__What the exercise asks__. Within the listing below, the lines to output run from the one containing "MACE-MPA-0 (machine-learned potential)" through the one containing "PBEsol predicts that Sc7Y7Te2Se12"; copy them exactly and nothing else.

__Records to process__.
-- Opening Marker --
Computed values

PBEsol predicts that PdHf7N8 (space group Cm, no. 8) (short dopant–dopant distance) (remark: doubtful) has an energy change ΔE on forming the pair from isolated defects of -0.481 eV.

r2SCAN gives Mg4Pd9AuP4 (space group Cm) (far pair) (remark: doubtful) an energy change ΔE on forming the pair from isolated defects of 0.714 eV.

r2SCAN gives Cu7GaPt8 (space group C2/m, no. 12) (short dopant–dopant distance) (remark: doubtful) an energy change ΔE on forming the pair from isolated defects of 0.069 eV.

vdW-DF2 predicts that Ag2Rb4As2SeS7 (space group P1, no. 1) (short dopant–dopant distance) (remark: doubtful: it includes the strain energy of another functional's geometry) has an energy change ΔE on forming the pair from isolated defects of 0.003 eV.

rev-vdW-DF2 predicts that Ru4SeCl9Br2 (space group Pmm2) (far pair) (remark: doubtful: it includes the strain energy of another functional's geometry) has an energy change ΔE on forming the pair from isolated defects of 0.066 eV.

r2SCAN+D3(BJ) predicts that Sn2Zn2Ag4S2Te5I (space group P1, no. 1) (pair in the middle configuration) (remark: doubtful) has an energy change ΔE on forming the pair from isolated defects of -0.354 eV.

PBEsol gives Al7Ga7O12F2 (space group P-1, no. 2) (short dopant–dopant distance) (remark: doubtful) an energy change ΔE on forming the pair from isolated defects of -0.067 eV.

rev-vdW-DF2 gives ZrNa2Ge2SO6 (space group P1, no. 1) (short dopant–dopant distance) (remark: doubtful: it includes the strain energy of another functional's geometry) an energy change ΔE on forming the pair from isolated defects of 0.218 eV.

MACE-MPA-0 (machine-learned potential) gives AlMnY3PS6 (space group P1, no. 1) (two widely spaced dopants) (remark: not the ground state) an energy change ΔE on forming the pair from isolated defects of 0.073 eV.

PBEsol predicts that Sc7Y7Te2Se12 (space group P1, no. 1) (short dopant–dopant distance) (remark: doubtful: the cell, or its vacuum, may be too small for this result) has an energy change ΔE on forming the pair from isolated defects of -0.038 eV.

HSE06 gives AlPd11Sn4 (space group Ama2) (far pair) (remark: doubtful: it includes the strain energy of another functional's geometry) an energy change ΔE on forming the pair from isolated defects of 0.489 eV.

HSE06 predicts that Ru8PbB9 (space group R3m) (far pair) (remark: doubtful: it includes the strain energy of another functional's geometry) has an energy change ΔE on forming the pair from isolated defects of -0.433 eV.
-- Closing Marker --
__Solution to the problem__.
MACE-MPA-0 (machine-learned potential) gives AlMnY3PS6 (space group P1, no. 1) (two widely spaced dopants) (remark: not the ground state) an energy change ΔE on forming the pair from isolated defects of 0.073 eV.

PBEsol predicts that Sc7Y7Te2Se12 (space group P1, no. 1) (short dopant–dopant distance) (remark: doubtful: the cell, or its vacuum, may be too small for this result) has an energy change ΔE on forming the pair from isolated defects of -0.038 eV.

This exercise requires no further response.